◆ **EXERCISE REQUIREMENTS**: The number of lines holding "periodic" is all you should give; count them in the records below.

◆ **DATASET ENTRIES**:
· · ·
Relaxed structures from a DFT study of interstitial Cl in amorphous In-Ga-Zn oxide (In:Ga:Zn = 1:4:1)

They can include metastable forms and reference structures, such as a clean host or a free molecule. Learned potentials proposed many of the starting structures, and made any amorphous part.

A periodic cell (ClGa48In12O102Zn12, charge -1), relaxed in r2SCAN:
175
Lattice="12.8658 0 0 0 12.8658 0 0 0 12.8658" pbc="T T T"
Ga 0.214 7.689 0.047
O 10.285 1.611 0.06
O 12.432 3.529 0.319
O 4.718 6.554 0.255
O 7.448 1.922 0.423
Ga 9.733 6.778 0.407
Ga 8.791 0.633 0.588
O 4.209 0.705 0.645
Zn 7.953 10.098 0.621
Ga 4.181 11.611 0.611
O 1.805 6.947 0.735
Zn 3.427 8.041 0.714
Ga 8.005 3.874 0.788
Zn 4.718 4.655 0.823
In 6.655 7.205 0.793
O 9.695 4.849 0.925
O 11.491 7.115 0.895
O 0.323 9.334 0.986
O 2.262 11.772 0.954
Zn 11.959 5.221 1.081
Ga 5.79 1.573 1.241
Ga 11.505 2.246 1.296
O 6.318 9.228 1.266
In 1.953 0.959 1.382
O 6.711 5.167 1.52
O 12.739 0.97 1.801
O 3.054 4.303 1.761
Ga 1.902 5.683 2.062
O 9.169 9.972 2.128
O 5.393 3.062 2.227
O 9.004 6.964 2.248
O 9.315 0.385 2.383
O 4.539 11.407 2.441
O 3.48 9.01 2.489
O 0.245 5.183 2.63
Ga 12.493 9.583 2.614
O 11.709 11.302 2.591
O 6.469 0.528 2.658
O 8.14 3.356 2.666
Ga 5.249 9.63 2.721
Zn 2.512 10.804 2.744
Ga 9.876 11.537 2.697
O 10.933 3.039 2.841
O 2.354 2.033 3.082
In 9.501 4.963 3.099
Ga 9.551 8.449 3.115
Ga 3.79 3.178 3.172
Ga 12.766 12.653 3.228
Ga 6.485 4.255 3.384
O 2.705 6.589 3.48
Cl 5.662 7.416 3.539
O 1.675 12.469 3.532
O 1.128 9.768 3.64
O 11.254 8.75 3.676
In 8.064 1.487 3.807
Ga 5.575 12.318 3.904
Ga 2.13 8.267 4.083
O 6.315 10.576 4.053
O 4.696 4.533 4.158
Ga 11.275 2.2 4.433
O 7.664 5.439 4.381
Ga 2.781 0.786 4.508
O 4.345 1.826 4.531
O 9.384 11.436 4.507
O 11.772 0.387 4.642
O 10.668 5.695 4.581
O 8.408 8.618 4.598
In 12.787 5.417 4.698
O 0.505 7.441 4.717
Ga 3.334 5.505 4.821
O 6.894 3.025 4.948
Ga 7.886 10.374 4.95
O 3.99 12.203 4.992
Ga 7.398 7.128 5.12
O 9.614 2.002 5.188
O 6.78 0.319 5.289
O 1.877 4.472 5.303
O 3.306 9.112 5.297
O 12.391 3.281 5.36
Ga 12.11 8.641 5.456
Ga 10.865 11.836 5.598
Ga 5.714 1.858 5.737
O 12.089 10.519 5.821
O 1.908 1.421 6.083
Ga 3.453 10.814 6.062
Ga 1.11 3.097 6.238
Zn 7.72 4.355 6.158
O 3.499 6.628 6.19
Ga 10.313 5.994 6.409
O 6.205 7.599 6.469
O 10.721 7.996 6.532
Ga 4.483 8.246 6.542
O 8.546 6.713 6.632
O 1.757 11.405 6.597
O 8.008 10.597 6.758
O 12.132 5.739 6.876
Ga 9.748 2.472 7.001
O 9.494 4.294 6.959
O 0.536 8.58 7.029
Zn 7.949 12.679 6.987
O 4.798 10.06 7.079
O 10.153 12.532 7.107
Zn 9.129 8.826 7.154
Ga 1.852 0.199 7.449
O 5.17 2.246 7.43
O 6.494 5.021 7.516
Ga 0.475 10.335 7.454
O 8.223 1.668 7.643
O 11.244 1.978 7.941
Ga 3.033 6.203 7.896
Ga 12.785 7.107 7.919
Ga 7.194 6.749 7.97
O 0.934 3.335 8.089
O 3.567 4.465 8.107
O 3.499 12.589 8.175
In 6.427 10.388 8.332
O 6.402 12.519 8.263
O 4.049 7.701 8.355
Ga 11.416 12.796 8.425
Ga 5.381 3.951 8.475
O 7.677 8.63 8.508
O 0.467 0.345 8.605
O 12.019 10.904 8.594
Ga 4.962 0.858 8.681
O 1.454 6.409 8.772
Ga 12.108 3.264 8.91
O 1.932 10.075 9.046
Ga 2.429 3.511 9.197
Ga 7.948 1.745 9.448
O 11.758 7.673 9.364
O 3.42 2.05 9.561
O 11.247 4.732 9.588
O 7.934 6.384 9.63
Ga 3.091 8.716 9.561
Ga 3.14 11.441 9.595
O 6.374 2.713 9.678
O 4.402 10.105 9.916
O 9.302 2.837 10.045
O 10.895 0.07 10.197
O 5.196 4.984 10.171
In 9.065 4.838 10.317
In 11.908 9.695 10.311
O 6.985 10.501 10.414
O 5.083 0.264 10.476
Ga 11.625 6.276 10.539
O 8.107 0.342 10.629
O 12.51 2.329 10.561
In 8.221 8.363 10.591
O 9.847 9.791 10.648
In 0.42 0.243 10.743
O 1.895 4.226 10.81
Zn 1.733 6.237 10.811
O 3.135 7.508 10.922
Zn 10.556 1.8 11.034
Zn 9.539 11.677 10.98
Ga 6.608 12.232 10.983
O 2.416 12.299 11.026
Zn 4.879 6.643 11.07
Ga 6.078 3.749 11.201
O 10.006 6.395 11.407
O 6.128 8.127 11.372
O 0.608 8.725 11.365
In 3.687 1.449 11.532
Ga 5.345 9.786 11.538
O 12.645 11.364 11.575
Ga 0.709 3.269 11.818
O 0.069 6.04 11.772
O 7.643 4.395 11.896
O 1.664 1.705 12.284
O 4.93 3.031 12.415
In 1.456 10.441 12.374
O 5.77 11.417 12.487
O 3.666 9.856 12.614
O 8.416 8.051 12.748
O 8.702 11.782 12.805

A periodic cell (ClGa48In12O102Zn12, charge -1), relaxed in HSE06:
175
Lattice="12.8658 0 0 0 12.8658 0 0 0 12.8658" pbc="T T T"
Ga 0.22 7.699 0.048
O 10.296 1.593 0.067
O 12.433 3.524 0.304
O 4.736 6.571 0.26
O 7.456 1.926 0.447
Ga 9.741 6.768 0.413
Ga 8.797 0.634 0.598
O 4.238 0.703 0.62
Zn 7.973 10.094 0.624
Ga 4.195 11.611 0.599
Zn 3.435 8.057 0.733
Ga 7.998 3.88 0.804
Zn 4.714 4.667 0.832
O 1.805 6.972 0.759
In 6.662 7.207 0.81
O 9.684 4.851 0.95
O 11.498 7.11 0.888
O 2.277 11.774 0.947
O 0.31 9.347 0.984
Zn 11.976 5.22 1.081
Ga 5.796 1.574 1.253
Ga 11.518 2.242 1.291
O 6.344 9.223 1.274
In 1.962 0.945 1.363
O 6.712 5.177 1.533
O 12.757 0.969 1.79
O 3.059 4.331 1.788
Ga 1.905 5.705 2.077
O 9.185 9.973 2.13
O 5.394 3.066 2.227
O 9.017 6.974 2.253
O 9.29 0.374 2.395
O 4.567 11.417 2.423
O 3.513 9.027 2.494
O 0.252 5.192 2.637
Ga 12.492 9.59 2.616
O 11.711 11.309 2.596
O 6.463 0.551 2.683
O 8.136 3.369 2.682
Ga 5.27 9.645 2.713
Zn 2.528 10.797 2.738
Ga 9.88 11.54 2.701
O 10.936 3.018 2.834
O 2.392 2.003 3.046
In 9.482 4.982 3.102
Ga 9.556 8.456 3.122
Ga 3.796 3.178 3.17
Ga 12.773 12.659 3.219
Ga 6.48 4.263 3.389
O 2.698 6.606 3.499
Cl 5.664 7.429 3.547
O 1.675 12.461 3.531
O 1.138 9.753 3.623
O 11.258 8.755 3.677
In 8.059 1.505 3.813
Ga 5.583 12.32 3.908
O 6.33 10.587 4.049
Ga 2.109 8.263 4.122
O 4.69 4.537 4.154
Ga 11.268 2.197 4.43
O 7.653 5.449 4.381
Ga 2.782 0.78 4.494
O 9.399 11.42 4.508
O 11.773 0.387 4.628
O 4.325 1.842 4.556
O 10.666 5.677 4.574
O 8.404 8.62 4.597
In 12.779 5.415 4.697
O 0.49 7.437 4.735
Ga 3.329 5.503 4.82
Ga 7.895 10.376 4.949
O 6.887 3.031 4.951
O 3.991 12.194 4.978
Ga 7.392 7.134 5.124
O 9.613 1.988 5.19
O 6.773 0.334 5.293
O 12.392 3.276 5.347
O 1.87 4.473 5.3
O 3.294 9.105 5.316
Ga 12.097 8.64 5.467
Ga 10.878 11.836 5.589
Ga 5.706 1.87 5.739
O 12.091 10.515 5.829
O 1.89 1.41 6.061
Ga 3.456 10.81 6.059
Ga 1.105 3.091 6.226
Zn 7.711 4.367 6.16
O 3.512 6.614 6.191
Ga 10.308 5.985 6.397
O 6.205 7.594 6.477
O 10.708 7.99 6.527
Ga 4.485 8.24 6.543
O 8.545 6.706 6.626
O 1.761 11.389 6.598
O 8.003 10.599 6.753
O 9.493 4.286 6.938
O 12.119 5.741 6.867
Ga 9.747 2.47 7.001
O 0.515 8.573 7.039
Zn 7.927 12.691 6.991
O 4.805 10.059 7.069
O 10.163 12.522 7.096
Zn 9.125 8.824 7.158
Ga 1.833 0.189 7.424
O 5.184 2.251 7.439
O 6.502 5.024 7.536
Ga 0.477 10.323 7.467
O 8.239 1.662 7.667
O 11.234 1.978 7.949
Ga 3.03 6.204 7.891
Ga 12.774 7.096 7.92
Ga 7.212 6.743 7.975
O 0.937 3.309 8.079
O 3.575 4.475 8.126
O 3.471 12.604 8.175
O 4.022 7.713 8.341
In 6.432 10.387 8.307
O 6.38 12.511 8.264
Ga 11.401 12.776 8.422
Ga 5.386 3.959 8.49
O 7.671 8.625 8.504
O 0.448 0.322 8.579
O 12.019 10.884 8.606
Ga 4.943 0.858 8.673
O 1.446 6.387 8.752
Ga 12.118 3.244 8.916
O 1.927 10.076 9.033
Ga 2.427 3.508 9.187
O 11.767 7.655 9.378
Ga 7.95 1.759 9.465
O 3.431 2.066 9.568
O 11.271 4.707 9.605
O 7.981 6.393 9.627
Ga 3.083 8.725 9.555
Ga 3.12 11.447 9.588
O 6.383 2.732 9.688
O 4.376 10.115 9.914
O 9.298 2.845 10.075
O 10.879 0.057 10.186
O 5.216 5.005 10.175
In 9.07 4.838 10.347
In 11.893 9.686 10.319
O 6.971 10.507 10.374
O 5.064 0.273 10.465
Ga 11.636 6.256 10.547
O 8.084 0.343 10.626
O 12.527 2.288 10.563
In 8.2 8.369 10.585
In 0.411 0.217 10.706
O 9.836 9.776 10.653
O 1.869 4.215 10.791
Zn 1.728 6.226 10.785
O 3.125 7.502 10.896
Ga 6.584 12.229 10.939
Zn 10.558 1.783 11.036
Zn 9.526 11.67 10.988
O 2.386 12.3 11.009
Zn 4.874 6.661 11.08
Ga 6.083 3.767 11.205
O 10.034 6.349 11.432
O 6.126 8.149 11.356
O 0.595 8.751 11.375
In 3.706 1.478 11.532
Ga 5.326 9.792 11.519
O 12.636 11.368 11.568
Ga 0.718 3.242 11.816
O 0.086 6.063 11.776
O 7.645 4.394 11.911
O 1.708 1.723 12.298
O 4.929 3.056 12.409
In 1.435 10.456 12.383
O 5.767 11.408 12.453
O 3.66 9.864 12.608
O 8.408 8.012 12.734
O 8.713 11.786 12.815

A periodic cell (Ga48In12O102Zn12), relaxed in r2SCAN:
174
Lattice="12.8658 0 0 0 12.8658 0 0 0 12.8658" pbc="T T T"
Ga 0.182 7.692 0.018
Zn 3.434 7.815 0.012
O 10.269 1.632 0.073
O 4.886 6.512 0.168
O 12.454 3.535 0.332
Ga 9.727 6.718 0.365
O 7.422 1.855 0.469
Zn 8.209 9.951 0.459
Ga 8.8 0.594 0.576
O 4.171 0.595 0.726
O 1.823 7.046 0.727
Ga 4.168 11.458 0.673
Ga 8.009 3.812 0.775
Zn 4.746 4.641 0.806
O 9.659 4.835 0.925
O 11.474 7.063 0.883
O 0.146 9.351 0.91
O 6.408 9.299 0.997
O 2.264 11.689 1.04
Zn 12.029 5.216 1.121
In 6.714 7.185 1.13
Ga 5.737 1.539 1.255
Ga 11.514 2.249 1.293
In 1.976 0.915 1.376
O 6.707 5.095 1.54
O 12.754 0.958 1.779
O 3.091 4.43 1.809
Ga 1.973 5.846 2.103
O 9.205 9.944 2.133
O 8.97 6.981 2.24
O 5.362 3.03 2.254
O 9.296 0.356 2.386
O 4.451 10.853 2.45
Ga 12.531 9.56 2.611
O 11.757 11.287 2.643
O 6.387 0.477 2.689
O 8.156 3.324 2.664
O 0.321 5.304 2.656
Ga 5.808 9.586 2.711
Ga 9.911 11.52 2.681
O 10.983 3.064 2.843
Zn 2.567 10.879 2.947
O 2.373 2.038 3.051
In 9.461 4.974 3.087
Ga 9.594 8.43 3.132
Ga 3.766 3.239 3.189
O 6.067 7.83 3.219
Ga 12.769 12.687 3.23
Ga 6.471 4.241 3.358
O 1.312 9.573 3.439
O 2.801 6.792 3.498
O 1.666 12.484 3.61
O 11.293 8.746 3.696
In 8.072 1.493 3.803
O 6.531 10.703 4.028
O 4.705 4.615 4.148
Ga 5.661 12.354 4.056
O 7.561 5.533 4.277
Ga 11.281 2.223 4.445
Ga 2.785 0.854 4.518
Ga 1.996 8.184 4.455
O 9.487 11.45 4.511
O 4.314 1.921 4.6
O 10.627 5.692 4.572
O 8.448 8.635 4.615
O 11.813 0.428 4.657
In 12.73 5.373 4.707
Ga 7.107 7.28 4.72
Ga 3.346 5.574 4.804
O 0.395 7.406 4.828
O 6.917 3.085 4.936
O 4 12.205 4.909
Ga 8.038 10.406 5.003
O 9.62 2.007 5.183
O 3.335 9.217 5.238
O 6.788 0.394 5.342
O 1.9 4.5 5.254
O 12.419 3.292 5.365
Ga 12.029 8.673 5.522
Ga 10.949 11.861 5.605
Ga 5.728 1.963 5.752
O 12.173 10.536 5.796
O 1.917 1.448 6.098
Zn 7.705 4.534 6.09
O 3.289 6.773 6.145
Ga 3.487 10.893 6.112
Ga 1.149 3.138 6.242
O 6.116 7.577 6.242
Ga 10.256 6.009 6.411
Ga 4.47 8.3 6.513
O 8.495 6.71 6.557
O 10.694 8.005 6.591
O 1.78 11.441 6.599
O 8.014 10.623 6.8
O 9.446 4.306 6.95
O 12.085 5.737 6.878
Ga 9.728 2.497 6.999
O 0.553 8.591 7.037
Zn 7.979 12.671 7.026
Zn 9.014 8.732 7.087
O 4.824 10.094 7.076
O 10.188 12.506 7.107
O 5.149 2.286 7.436
Ga 1.867 0.235 7.474
O 6.402 5.057 7.461
Ga 0.558 10.335 7.512
O 8.237 1.646 7.647
O 11.244 1.982 7.913
Ga 3.02 6.233 7.875
Ga 7.16 6.747 7.861
Ga 12.761 7.106 7.905
O 0.951 3.346 8.09
O 3.554 4.5 8.09
O 3.526 12.605 8.166
O 4.1 7.696 8.321
O 6.42 12.542 8.302
In 6.423 10.409 8.395
Ga 11.43 12.803 8.422
Ga 5.374 3.952 8.468
O 7.56 8.587 8.451
O 0.474 0.368 8.615
O 12.079 10.906 8.614
Ga 4.984 0.903 8.702
O 1.446 6.428 8.754
Ga 12.119 3.242 8.902
O 2.035 10.074 9.018
Ga 2.449 3.519 9.202
Ga 7.966 1.705 9.449
O 11.769 7.662 9.374
O 7.915 6.334 9.547
O 3.431 2.056 9.585
O 11.256 4.704 9.579
Ga 3.204 8.729 9.568
Ga 3.212 11.467 9.624
O 6.355 2.612 9.664
O 4.472 10.125 9.946
O 9.318 2.811 10.014
O 10.875 0.056 10.183
O 5.189 4.859 10.183
In 9.042 4.804 10.272
In 11.909 9.673 10.313
O 5.028 0.204 10.465
Ga 11.619 6.243 10.523
In 8.236 8.262 10.54
O 7.058 10.55 10.456
O 12.508 2.309 10.568
In 0.401 0.222 10.744
O 8.101 0.361 10.699
Zn 1.711 6.231 10.737
O 9.838 9.731 10.652
O 1.886 4.226 10.809
O 3.228 7.418 10.872
Zn 9.52 11.639 10.942
Zn 10.55 1.783 11.042
Zn 5.12 6.572 10.969
O 2.401 12.27 11.049
Ga 6.587 12.257 11.004
O 6.149 8.149 11.145
Ga 6.073 3.613 11.212
O 0.672 8.724 11.342
O 9.987 6.357 11.361
In 3.659 1.365 11.555
Ga 5.465 9.78 11.589
O 12.622 11.353 11.581
Ga 0.713 3.253 11.816
O 0.08 6.064 11.756
O 7.638 4.287 11.874
O 1.662 1.687 12.296
In 1.419 10.44 12.413
O 4.928 2.921 12.455
O 5.71 11.454 12.488
O 3.666 9.756 12.609
O 8.402 7.96 12.72
O 8.812 11.739 12.807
· · ·
◆ **ANSWER FOR THE TASK**: 3